■ Work required: Every line below between the one holding "With evGW0@r2SCAN, we" and the one holding "With PBEsol, we obtain for a Co-on-Pd", inclusive, should be copied exactly, and no other line.

■ Source material:
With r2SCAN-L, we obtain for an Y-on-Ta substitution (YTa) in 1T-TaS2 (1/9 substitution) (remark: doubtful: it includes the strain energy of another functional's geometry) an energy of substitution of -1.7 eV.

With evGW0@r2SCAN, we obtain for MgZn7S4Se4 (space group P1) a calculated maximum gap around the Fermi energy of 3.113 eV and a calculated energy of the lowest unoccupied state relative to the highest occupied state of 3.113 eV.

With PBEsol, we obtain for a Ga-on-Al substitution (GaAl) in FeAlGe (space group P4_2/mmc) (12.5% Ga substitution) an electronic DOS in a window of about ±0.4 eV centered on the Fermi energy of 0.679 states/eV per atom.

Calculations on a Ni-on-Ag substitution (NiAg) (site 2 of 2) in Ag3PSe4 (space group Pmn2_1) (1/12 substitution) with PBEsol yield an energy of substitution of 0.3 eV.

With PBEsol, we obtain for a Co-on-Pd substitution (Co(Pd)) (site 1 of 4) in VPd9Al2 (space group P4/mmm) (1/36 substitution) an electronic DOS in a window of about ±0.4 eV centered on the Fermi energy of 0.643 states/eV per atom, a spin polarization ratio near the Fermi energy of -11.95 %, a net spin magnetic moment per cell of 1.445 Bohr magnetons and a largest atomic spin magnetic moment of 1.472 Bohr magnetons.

---

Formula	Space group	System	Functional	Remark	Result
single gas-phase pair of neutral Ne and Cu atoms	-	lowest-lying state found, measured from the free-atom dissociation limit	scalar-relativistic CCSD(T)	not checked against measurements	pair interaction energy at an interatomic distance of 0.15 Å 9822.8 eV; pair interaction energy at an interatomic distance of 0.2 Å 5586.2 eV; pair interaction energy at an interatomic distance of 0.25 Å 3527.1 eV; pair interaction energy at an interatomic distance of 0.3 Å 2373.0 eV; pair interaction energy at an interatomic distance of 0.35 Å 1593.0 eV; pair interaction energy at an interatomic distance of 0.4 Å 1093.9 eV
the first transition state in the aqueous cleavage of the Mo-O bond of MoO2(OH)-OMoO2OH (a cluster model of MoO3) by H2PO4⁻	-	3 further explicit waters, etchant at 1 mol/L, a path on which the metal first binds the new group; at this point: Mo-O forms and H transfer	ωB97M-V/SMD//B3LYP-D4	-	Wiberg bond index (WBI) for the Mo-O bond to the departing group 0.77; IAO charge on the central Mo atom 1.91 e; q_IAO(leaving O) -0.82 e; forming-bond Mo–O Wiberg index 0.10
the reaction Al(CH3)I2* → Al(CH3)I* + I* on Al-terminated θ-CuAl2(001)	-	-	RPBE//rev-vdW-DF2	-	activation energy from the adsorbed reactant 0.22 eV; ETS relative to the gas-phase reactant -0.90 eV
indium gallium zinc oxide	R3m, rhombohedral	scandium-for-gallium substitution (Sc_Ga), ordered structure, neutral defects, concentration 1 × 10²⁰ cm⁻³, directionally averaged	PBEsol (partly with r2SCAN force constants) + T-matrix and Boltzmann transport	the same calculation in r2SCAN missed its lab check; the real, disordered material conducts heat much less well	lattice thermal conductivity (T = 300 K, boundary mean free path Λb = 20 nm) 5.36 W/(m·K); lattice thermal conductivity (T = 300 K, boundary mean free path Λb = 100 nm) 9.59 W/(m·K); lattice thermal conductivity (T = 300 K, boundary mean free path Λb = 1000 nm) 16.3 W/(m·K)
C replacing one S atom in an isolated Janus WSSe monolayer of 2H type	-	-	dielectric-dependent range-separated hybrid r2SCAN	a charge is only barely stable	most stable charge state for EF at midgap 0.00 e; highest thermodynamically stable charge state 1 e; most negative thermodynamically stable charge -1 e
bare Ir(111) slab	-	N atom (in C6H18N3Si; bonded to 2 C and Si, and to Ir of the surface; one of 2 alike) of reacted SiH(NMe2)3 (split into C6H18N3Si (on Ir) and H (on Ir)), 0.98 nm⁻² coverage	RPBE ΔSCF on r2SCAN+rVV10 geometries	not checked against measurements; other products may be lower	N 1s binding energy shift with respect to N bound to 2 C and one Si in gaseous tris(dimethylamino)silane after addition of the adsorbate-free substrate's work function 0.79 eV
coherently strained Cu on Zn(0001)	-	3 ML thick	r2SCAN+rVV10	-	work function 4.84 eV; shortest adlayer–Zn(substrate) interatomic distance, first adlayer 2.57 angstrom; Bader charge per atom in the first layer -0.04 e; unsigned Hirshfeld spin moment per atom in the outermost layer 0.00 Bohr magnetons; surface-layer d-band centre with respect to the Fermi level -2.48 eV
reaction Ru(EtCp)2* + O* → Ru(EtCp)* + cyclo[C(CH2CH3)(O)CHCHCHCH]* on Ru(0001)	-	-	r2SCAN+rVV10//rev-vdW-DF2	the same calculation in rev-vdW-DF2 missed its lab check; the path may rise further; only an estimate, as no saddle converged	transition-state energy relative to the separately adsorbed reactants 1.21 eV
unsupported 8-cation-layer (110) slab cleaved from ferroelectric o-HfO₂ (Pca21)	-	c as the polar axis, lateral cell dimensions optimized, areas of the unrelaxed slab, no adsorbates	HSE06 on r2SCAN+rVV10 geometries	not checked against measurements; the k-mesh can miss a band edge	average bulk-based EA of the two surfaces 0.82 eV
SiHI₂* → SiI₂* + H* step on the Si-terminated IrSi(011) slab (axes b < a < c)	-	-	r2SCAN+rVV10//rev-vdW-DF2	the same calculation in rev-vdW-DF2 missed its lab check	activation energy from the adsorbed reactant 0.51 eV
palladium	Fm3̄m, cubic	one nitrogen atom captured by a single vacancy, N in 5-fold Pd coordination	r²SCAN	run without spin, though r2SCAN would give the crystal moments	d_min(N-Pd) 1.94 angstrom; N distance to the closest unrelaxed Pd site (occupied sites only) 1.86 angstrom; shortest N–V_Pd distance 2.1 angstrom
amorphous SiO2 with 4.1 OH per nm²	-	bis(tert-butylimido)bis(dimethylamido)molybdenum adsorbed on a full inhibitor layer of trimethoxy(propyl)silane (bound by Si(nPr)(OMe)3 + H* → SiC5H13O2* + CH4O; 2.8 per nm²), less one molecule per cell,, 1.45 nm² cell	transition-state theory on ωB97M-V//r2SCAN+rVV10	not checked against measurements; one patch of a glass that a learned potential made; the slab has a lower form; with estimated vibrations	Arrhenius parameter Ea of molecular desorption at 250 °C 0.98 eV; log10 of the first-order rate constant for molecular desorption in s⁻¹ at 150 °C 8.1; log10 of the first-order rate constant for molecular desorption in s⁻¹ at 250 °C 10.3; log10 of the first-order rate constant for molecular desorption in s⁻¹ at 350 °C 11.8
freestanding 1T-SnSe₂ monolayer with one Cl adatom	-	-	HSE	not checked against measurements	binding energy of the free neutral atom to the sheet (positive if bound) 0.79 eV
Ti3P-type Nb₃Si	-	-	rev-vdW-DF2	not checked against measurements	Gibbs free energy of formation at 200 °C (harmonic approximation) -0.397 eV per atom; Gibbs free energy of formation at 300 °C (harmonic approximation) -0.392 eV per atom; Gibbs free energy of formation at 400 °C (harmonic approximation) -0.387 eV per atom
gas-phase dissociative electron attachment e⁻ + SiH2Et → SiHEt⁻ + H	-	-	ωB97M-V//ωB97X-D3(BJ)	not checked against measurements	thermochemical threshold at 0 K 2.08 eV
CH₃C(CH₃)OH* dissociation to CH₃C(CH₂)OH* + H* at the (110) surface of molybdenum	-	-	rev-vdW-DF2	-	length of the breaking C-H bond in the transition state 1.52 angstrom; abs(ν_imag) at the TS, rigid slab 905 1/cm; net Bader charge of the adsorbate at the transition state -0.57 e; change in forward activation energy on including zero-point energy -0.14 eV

■ Response:
With evGW0@r2SCAN, we obtain for MgZn7S4Se4 (space group P1) a calculated maximum gap around the Fermi energy of 3.113 eV and a calculated energy of the lowest unoccupied state relative to the highest occupied state of 3.113 eV.

With PBEsol, we obtain for a Ga-on-Al substitution (GaAl) in FeAlGe (space group P4_2/mmc) (12.5% Ga substitution) an electronic DOS in a window of about ±0.4 eV centered on the Fermi energy of 0.679 states/eV per atom.

Calculations on a Ni-on-Ag substitution (NiAg) (site 2 of 2) in Ag3PSe4 (space group Pmn2_1) (1/12 substitution) with PBEsol yield an energy of substitution of 0.3 eV.

With PBEsol, we obtain for a Co-on-Pd substitution (Co(Pd)) (site 1 of 4) in VPd9Al2 (space group P4/mmm) (1/36 substitution) an electronic DOS in a window of about ±0.4 eV centered on the Fermi energy of 0.643 states/eV per atom, a spin polarization ratio near the Fermi energy of -11.95 %, a net spin magnetic moment per cell of 1.445 Bohr magnetons and a largest atomic spin magnetic moment of 1.472 Bohr magnetons.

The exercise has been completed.